> [Task directions]
Find the line with "Sb -2.23 -4.447 -1.683" and the line with "Sb -6.694 -13.387 4.62" in the entries below; output exactly those two lines, every line between them, and no others.

> [Material to process]

Relaxed point defects in InGaSb2 (P-4m2)

Each is one defect in a periodic cell, named by the atoms that it adds and removes. Nearby atoms may have rearranged, and its site needn't be the most stable one. Unless it was free, the lattice is the bulk crystal's, which may come from another functional.

One interstitial Mn atom (Ga12In12MnSb24, charge +3, atomic moments summing to 3.9 μB), relaxed in r2SCAN+rVV10:
49
Lattice="-4.4547 -8.9094 -6.3464 4.4547 -8.9094 6.3464 -8.9094 4.4547 6.3464" pbc="T T T"
Ga -2.248 -11.134 -3.149
Ga -6.766 -6.692 -3.114
Ga -2.236 -6.687 -3.102
Sb -2.233 -13.371 -1.71
Sb -6.665 -8.931 -1.702
Sb -2.225 -8.923 -1.68
Sb -6.651 -4.443 -1.705
Sb -2.23 -4.447 -1.683
In -4.457 -13.344 -0.016
In -0.046 -13.309 0.003
In -4.459 -8.907 0.001
In -0.015 -8.898 0.019
In -8.868 -4.505 -0.025
In -4.454 -4.474 0.018
In -0.018 -4.465 0.016
In -0.05 -0.054 -0.001
Sb -0.011 -15.593 1.717
Sb -4.432 -11.135 1.698
Sb 0.011 -11.119 1.717
Sb -8.943 -6.704 1.716
Sb -4.432 -6.7 1.714
Sb 0 -6.68 1.71
Sb -8.901 -2.225 1.73
Sb -4.434 -2.232 1.687
Sb 0.004 -2.243 1.711
Ga -6.676 -11.132 3.101
Ga -6.681 -6.576 3.098
Ga -2.223 -11.135 3.172
Ga 2.214 -11.139 3.202
Ga -2.215 -6.679 3.19
Ga 2.221 -6.68 3.172
Ga -6.595 -2.228 3.21
Ga -2.226 -2.24 3.174
Sb -6.694 -13.387 4.62
Sb -6.681 -8.888 4.634
Sb -2.198 -8.915 4.637
Sb 2.219 -8.898 4.636
Sb -2.215 -4.454 4.642
Sb -6.695 -4.442 4.684
Sb -6.7 -0.006 4.677
Mn -6.676 -11.141 6.327
In -4.396 -8.858 6.326
In 0.005 -8.92 6.344
In -4.43 -4.437 6.321
In -4.439 -0.002 6.314
Sb 0.006 -6.67 8.014
Sb -4.471 -2.219 8.045
Sb -4.485 -6.654 8.058
Ga -2.222 -6.786 9.437

One interstitial Mn atom (Ga12In12MnSb24, charge +1, atomic moments summing to 3.8 μB), loosely relaxed in r2SCAN+rVV10:
49
Lattice="-4.4547 -8.9094 -6.3464 4.4547 -8.9094 6.3464 -8.9094 4.4547 6.3464" pbc="T T T"
Ga -6.716 -6.497 -3.112
Mn -4.665 -9.447 -3.006
Sb -2.253 -13.354 -1.713
Sb -2.237 -8.868 -1.708
Sb -2.256 -4.422 -1.729
Sb -6.667 -4.294 -1.668
Sb -6.812 -8.669 -1.594
In -0.023 -13.507 -0.011
In -4.472 -13.33 0.001
In 0.013 -9.072 0.033
In -8.904 -4.43 -0.002
In -4.437 -4.406 0.025
In -4.505 -8.808 0.059
Sb 0.123 -2.454 1.473
Sb -0.005 -11.281 1.714
Sb -4.436 -11.086 1.667
Sb -0.001 -6.811 1.703
Sb -8.877 -6.645 1.693
Sb -4.442 -6.611 1.736
Sb -8.869 -2.206 1.679
Sb -4.366 -2.187 1.711
Sb -0.02 -15.75 1.756
Ga -11.111 -6.694 3.116
Ga -11.094 -2.176 3.148
Ga -6.624 -2.219 3.14
Ga -6.646 -11.089 3.154
Ga -2.226 -11.023 3.178
Ga -6.677 -6.672 3.199
Ga -2.213 -6.612 3.189
Ga -2.134 -2.182 3.188
Sb -6.64 -13.317 4.611
Sb 2.21 -8.896 4.644
Sb -6.713 -4.432 4.631
Sb -2.23 -4.39 4.644
Sb -6.659 0.014 4.58
Sb -6.684 -8.905 4.662
Sb -2.213 -8.823 4.656
In -8.903 -0.303 6.189
In -4.445 -8.893 6.34
In -4.48 -4.448 6.32
In -8.877 4.337 6.257
In 0.007 -8.877 6.372
In -4.591 -0.017 6.449
Sb -4.451 -6.661 8.02
Sb 0.013 -6.633 8.042
Sb -4.443 -2.26 8.059
Ga -6.664 -6.647 9.503
Ga -2.226 -6.632 9.496
Ga -6.673 -2.22 9.518

One interstitial Mn atom (Ga12In12MnSb24, charge +2, atomic moments summing to 4.5 μB), loosely relaxed in r2SCAN+rVV10:
49
Lattice="-4.4547 -8.9094 -6.3464 4.4547 -8.9094 6.3464 -8.9094 4.4547 6.3464" pbc="T T T"
Ga -6.681 -6.724 -3.174
Ga -2.224 -11.247 -3.076
Ga -2.197 -6.574 -3.07
Sb -6.604 -4.463 -1.753
Sb -6.701 -8.913 -1.686
Sb -2.219 -13.44 -1.631
Sb -2.208 -8.912 -1.627
Sb -2.211 -4.377 -1.631
In -8.85 -4.446 -0.127
In -4.5 -8.913 0.02
In -4.457 -4.461 0.04
Sb 0.044 -15.628 1.701
Sb 0.005 -11.163 1.694
Sb -4.447 -11.144 1.691
Sb -8.953 -6.658 1.673
Sb -4.462 -6.69 1.696
Sb -0.019 -6.686 1.707
Sb -8.93 -2.23 1.668
Sb -4.455 -2.224 1.69
Sb 0.014 -2.217 1.713
Mn -11.156 -4.445 1.828
Ga -6.691 -11.107 3.135
Ga -2.222 -11.125 3.16
Ga -6.696 -6.651 3.159
Ga -2.244 -6.695 3.187
Ga -6.681 -2.256 3.162
Ga -2.248 -2.218 3.195
Sb -6.688 -13.361 4.593
Sb -6.687 -8.894 4.595
Sb -2.222 -8.922 4.645
Sb 2.161 -8.913 4.605
Sb -6.667 -4.454 4.638
Sb -2.214 -4.458 4.624
Sb -6.698 -0.011 4.595
In -8.845 -8.923 6.346
In -4.474 -8.892 6.3
In -4.434 -4.444 6.324
In -4.504 -0.003 6.319
In -0.022 -8.91 6.364
In -8.834 -4.465 6.381
In -0.03 -4.45 6.357
In -8.85 -0.014 6.362
Sb -4.447 -6.678 8.006
Sb 0.014 -6.679 8.029
Sb -4.466 -2.221 8.017
Ga -6.662 -6.681 9.482
Ga -2.224 -6.703 9.483
Ga -6.681 -2.23 9.49
In -4.519 -4.478 12.579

> [Exercise output]
Sb -2.23 -4.447 -1.683
In -4.457 -13.344 -0.016
In -0.046 -13.309 0.003
In -4.459 -8.907 0.001
In -0.015 -8.898 0.019
In -8.868 -4.505 -0.025
In -4.454 -4.474 0.018
In -0.018 -4.465 0.016
In -0.05 -0.054 -0.001
Sb -0.011 -15.593 1.717
Sb -4.432 -11.135 1.698
Sb 0.011 -11.119 1.717
Sb -8.943 -6.704 1.716
Sb -4.432 -6.7 1.714
Sb 0 -6.68 1.71
Sb -8.901 -2.225 1.73
Sb -4.434 -2.232 1.687
Sb 0.004 -2.243 1.711
Ga -6.676 -11.132 3.101
Ga -6.681 -6.576 3.098
Ga -2.223 -11.135 3.172
Ga 2.214 -11.139 3.202
Ga -2.215 -6.679 3.19
Ga 2.221 -6.68 3.172
Ga -6.595 -2.228 3.21
Ga -2.226 -2.24 3.174
Sb -6.694 -13.387 4.62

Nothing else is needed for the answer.